▶ [AIM OF THE TASK]: Each line of the data below from the one holding "Sc 5.85 9.395 12.47" to the one holding "Si 3.3 2.541 14.873", inclusive, is to be reproduced exactly; no other line belongs in the answer.
□ □ □ □ □ □ □
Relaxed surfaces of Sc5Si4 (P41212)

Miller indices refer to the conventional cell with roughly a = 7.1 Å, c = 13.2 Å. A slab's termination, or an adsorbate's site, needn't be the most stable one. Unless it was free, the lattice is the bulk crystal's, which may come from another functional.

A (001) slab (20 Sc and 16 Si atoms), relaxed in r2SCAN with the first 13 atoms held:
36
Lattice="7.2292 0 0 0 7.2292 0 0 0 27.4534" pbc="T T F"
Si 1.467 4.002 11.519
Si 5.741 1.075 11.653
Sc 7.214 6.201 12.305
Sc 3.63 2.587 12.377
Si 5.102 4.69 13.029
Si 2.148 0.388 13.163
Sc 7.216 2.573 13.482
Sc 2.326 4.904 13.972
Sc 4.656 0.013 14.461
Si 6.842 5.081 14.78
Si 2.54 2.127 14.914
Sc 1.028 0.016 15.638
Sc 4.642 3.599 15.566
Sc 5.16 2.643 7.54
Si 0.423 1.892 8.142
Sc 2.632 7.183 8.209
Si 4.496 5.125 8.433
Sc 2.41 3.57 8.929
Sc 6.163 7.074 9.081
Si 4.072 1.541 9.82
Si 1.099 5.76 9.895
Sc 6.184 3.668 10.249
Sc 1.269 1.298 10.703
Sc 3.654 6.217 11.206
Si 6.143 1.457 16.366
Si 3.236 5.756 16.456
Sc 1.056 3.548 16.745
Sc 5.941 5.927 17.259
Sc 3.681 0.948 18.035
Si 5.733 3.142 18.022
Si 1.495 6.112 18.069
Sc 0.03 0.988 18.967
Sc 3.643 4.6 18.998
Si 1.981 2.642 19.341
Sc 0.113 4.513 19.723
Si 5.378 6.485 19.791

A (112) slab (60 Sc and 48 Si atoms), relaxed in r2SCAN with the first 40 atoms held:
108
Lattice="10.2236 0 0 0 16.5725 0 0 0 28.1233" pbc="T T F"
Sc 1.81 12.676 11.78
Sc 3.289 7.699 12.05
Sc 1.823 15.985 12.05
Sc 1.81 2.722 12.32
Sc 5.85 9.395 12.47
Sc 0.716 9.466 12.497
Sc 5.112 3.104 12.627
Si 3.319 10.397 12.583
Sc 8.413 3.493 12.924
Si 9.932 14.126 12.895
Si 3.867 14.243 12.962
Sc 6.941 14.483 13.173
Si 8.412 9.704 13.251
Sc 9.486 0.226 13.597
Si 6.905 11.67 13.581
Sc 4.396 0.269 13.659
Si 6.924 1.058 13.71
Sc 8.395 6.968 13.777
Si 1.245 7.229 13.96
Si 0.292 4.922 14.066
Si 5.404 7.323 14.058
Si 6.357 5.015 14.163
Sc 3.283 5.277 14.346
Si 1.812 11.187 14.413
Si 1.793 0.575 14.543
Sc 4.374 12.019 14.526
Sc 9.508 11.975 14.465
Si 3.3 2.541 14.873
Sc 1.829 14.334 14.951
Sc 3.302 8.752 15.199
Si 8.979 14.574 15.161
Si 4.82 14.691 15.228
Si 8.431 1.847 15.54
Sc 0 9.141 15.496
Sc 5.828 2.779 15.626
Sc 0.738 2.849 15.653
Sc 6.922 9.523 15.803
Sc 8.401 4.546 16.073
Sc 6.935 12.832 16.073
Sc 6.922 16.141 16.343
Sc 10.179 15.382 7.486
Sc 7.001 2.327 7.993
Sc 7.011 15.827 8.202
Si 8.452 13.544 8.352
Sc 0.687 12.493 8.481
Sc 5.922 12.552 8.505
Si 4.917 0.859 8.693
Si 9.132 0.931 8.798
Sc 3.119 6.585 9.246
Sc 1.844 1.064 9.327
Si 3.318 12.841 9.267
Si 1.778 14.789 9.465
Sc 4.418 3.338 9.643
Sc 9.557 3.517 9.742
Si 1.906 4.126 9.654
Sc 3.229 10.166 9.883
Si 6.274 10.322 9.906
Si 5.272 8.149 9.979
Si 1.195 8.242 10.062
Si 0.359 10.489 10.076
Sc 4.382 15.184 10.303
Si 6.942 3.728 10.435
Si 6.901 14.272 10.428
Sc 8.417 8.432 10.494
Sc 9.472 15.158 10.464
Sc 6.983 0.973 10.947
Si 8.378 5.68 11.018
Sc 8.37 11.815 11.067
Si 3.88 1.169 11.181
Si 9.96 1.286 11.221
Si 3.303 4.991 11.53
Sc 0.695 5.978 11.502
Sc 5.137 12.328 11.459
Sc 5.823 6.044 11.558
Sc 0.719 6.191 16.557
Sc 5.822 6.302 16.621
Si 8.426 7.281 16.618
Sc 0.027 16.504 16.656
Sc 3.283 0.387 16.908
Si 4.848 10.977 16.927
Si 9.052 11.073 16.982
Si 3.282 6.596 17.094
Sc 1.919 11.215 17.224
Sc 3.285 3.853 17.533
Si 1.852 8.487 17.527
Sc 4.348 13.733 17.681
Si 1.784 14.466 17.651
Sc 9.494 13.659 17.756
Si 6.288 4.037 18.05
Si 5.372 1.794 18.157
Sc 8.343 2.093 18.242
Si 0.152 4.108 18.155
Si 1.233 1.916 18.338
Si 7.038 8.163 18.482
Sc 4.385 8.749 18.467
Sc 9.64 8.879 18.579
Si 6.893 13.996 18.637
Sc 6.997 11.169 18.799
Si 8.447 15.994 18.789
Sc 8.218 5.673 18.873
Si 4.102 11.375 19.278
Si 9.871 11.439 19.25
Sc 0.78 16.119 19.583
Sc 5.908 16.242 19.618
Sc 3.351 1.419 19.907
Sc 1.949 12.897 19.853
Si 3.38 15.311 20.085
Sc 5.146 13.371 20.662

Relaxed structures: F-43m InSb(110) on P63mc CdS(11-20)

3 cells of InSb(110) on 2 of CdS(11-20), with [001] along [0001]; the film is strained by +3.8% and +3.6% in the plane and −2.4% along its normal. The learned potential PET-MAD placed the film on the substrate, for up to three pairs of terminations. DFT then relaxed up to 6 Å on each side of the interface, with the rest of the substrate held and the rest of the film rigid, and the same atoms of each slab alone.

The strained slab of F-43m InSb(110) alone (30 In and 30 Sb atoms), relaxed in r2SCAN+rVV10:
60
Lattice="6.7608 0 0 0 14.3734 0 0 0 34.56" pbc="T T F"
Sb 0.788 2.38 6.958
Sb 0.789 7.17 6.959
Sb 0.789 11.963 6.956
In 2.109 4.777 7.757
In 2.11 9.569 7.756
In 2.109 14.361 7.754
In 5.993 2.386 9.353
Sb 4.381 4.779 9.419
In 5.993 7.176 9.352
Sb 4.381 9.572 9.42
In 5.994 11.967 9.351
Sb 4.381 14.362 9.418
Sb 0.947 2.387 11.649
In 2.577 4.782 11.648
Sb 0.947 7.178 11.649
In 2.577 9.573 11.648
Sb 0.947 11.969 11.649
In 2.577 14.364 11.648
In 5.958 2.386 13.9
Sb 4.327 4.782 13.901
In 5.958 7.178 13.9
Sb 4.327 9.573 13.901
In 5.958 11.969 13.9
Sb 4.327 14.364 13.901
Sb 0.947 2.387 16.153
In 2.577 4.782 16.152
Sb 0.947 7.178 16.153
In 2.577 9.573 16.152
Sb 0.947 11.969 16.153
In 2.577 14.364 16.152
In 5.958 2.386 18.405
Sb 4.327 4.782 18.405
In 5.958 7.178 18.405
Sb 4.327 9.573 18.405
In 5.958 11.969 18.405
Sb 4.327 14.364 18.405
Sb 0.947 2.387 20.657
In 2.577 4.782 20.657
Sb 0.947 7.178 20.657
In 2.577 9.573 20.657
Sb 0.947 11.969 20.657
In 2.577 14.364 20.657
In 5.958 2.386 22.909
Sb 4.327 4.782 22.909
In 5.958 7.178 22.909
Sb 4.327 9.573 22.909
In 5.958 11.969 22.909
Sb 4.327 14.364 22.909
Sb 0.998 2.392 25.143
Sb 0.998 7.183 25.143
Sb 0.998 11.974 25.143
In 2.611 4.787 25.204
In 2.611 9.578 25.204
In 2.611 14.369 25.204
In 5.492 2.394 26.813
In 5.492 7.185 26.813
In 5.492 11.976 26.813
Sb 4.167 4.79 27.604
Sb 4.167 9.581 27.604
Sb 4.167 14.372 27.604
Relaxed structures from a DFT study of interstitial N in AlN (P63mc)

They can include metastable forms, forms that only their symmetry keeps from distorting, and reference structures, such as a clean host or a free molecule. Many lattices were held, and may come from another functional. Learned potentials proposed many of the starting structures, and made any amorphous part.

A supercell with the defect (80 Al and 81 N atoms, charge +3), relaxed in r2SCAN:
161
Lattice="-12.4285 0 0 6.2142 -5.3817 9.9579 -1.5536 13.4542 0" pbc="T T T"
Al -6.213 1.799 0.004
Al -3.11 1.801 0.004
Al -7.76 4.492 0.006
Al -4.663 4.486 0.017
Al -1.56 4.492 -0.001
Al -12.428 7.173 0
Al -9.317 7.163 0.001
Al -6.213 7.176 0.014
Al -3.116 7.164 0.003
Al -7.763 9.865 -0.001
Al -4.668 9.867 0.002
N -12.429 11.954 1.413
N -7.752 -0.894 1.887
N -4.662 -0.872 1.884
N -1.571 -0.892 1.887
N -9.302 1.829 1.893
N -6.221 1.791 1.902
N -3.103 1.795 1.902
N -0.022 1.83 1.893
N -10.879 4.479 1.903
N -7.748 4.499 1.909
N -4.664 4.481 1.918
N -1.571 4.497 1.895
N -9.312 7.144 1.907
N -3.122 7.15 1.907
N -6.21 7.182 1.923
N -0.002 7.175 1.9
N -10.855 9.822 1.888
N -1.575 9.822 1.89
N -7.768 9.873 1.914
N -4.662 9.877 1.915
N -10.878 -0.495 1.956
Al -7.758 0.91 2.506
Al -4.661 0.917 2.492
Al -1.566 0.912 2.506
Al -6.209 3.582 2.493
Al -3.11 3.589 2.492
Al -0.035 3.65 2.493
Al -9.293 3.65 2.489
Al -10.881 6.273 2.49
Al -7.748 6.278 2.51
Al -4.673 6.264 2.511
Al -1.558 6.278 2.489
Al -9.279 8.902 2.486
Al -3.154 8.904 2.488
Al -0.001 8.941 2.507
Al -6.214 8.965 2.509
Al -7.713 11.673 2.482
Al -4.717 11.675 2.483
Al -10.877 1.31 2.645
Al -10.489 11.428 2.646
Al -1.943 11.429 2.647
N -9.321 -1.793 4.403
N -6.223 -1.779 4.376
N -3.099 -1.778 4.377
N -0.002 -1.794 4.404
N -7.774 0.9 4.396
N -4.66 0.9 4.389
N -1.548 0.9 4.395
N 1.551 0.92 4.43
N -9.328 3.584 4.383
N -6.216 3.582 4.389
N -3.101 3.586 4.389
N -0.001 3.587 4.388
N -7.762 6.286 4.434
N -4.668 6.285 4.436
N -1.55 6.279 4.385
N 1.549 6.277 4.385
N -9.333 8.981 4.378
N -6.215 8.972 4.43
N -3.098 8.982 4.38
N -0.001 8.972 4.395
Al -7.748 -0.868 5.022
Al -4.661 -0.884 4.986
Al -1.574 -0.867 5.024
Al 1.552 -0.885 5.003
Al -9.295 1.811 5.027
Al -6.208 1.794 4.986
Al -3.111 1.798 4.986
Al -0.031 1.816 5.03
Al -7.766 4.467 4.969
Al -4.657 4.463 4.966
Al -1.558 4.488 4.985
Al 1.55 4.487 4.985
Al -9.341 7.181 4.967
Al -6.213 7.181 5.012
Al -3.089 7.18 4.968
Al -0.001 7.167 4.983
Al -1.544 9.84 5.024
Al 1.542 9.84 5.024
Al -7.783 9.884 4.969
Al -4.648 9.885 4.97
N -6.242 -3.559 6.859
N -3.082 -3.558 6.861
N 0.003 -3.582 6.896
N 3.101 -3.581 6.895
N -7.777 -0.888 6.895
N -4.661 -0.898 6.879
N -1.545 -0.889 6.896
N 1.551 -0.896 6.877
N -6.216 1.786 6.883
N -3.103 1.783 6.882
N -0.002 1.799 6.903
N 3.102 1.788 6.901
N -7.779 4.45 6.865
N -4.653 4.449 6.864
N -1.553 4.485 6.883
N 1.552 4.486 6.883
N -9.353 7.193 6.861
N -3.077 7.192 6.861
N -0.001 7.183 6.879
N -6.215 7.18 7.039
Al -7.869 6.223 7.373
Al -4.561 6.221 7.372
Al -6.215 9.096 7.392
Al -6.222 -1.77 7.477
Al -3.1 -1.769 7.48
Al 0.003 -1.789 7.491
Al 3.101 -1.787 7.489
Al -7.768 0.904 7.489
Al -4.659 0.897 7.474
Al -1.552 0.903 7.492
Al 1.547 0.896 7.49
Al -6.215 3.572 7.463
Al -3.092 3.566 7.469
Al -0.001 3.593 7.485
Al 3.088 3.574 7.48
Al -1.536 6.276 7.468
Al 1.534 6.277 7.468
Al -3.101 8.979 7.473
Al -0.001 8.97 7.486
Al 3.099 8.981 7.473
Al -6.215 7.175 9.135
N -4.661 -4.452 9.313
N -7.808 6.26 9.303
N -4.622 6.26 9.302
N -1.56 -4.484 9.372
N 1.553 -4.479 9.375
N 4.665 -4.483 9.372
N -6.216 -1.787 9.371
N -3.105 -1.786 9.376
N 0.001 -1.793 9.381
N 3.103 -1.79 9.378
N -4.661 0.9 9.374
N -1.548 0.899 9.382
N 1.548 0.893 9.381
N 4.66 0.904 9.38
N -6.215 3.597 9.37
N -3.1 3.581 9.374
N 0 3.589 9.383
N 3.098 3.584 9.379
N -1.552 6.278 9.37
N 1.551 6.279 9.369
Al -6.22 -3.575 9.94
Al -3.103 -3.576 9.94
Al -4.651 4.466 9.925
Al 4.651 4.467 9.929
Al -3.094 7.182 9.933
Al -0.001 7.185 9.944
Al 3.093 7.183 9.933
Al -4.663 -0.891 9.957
□ □ □ □ □ □ □
▶ [TASK RESULT]:
Sc 5.85 9.395 12.47
Sc 0.716 9.466 12.497
Sc 5.112 3.104 12.627
Si 3.319 10.397 12.583
Sc 8.413 3.493 12.924
Si 9.932 14.126 12.895
Si 3.867 14.243 12.962
Sc 6.941 14.483 13.173
Si 8.412 9.704 13.251
Sc 9.486 0.226 13.597
Si 6.905 11.67 13.581
Sc 4.396 0.269 13.659
Si 6.924 1.058 13.71
Sc 8.395 6.968 13.777
Si 1.245 7.229 13.96
Si 0.292 4.922 14.066
Si 5.404 7.323 14.058
Si 6.357 5.015 14.163
Sc 3.283 5.277 14.346
Si 1.812 11.187 14.413
Si 1.793 0.575 14.543
Sc 4.374 12.019 14.526
Sc 9.508 11.975 14.465
Si 3.3 2.541 14.873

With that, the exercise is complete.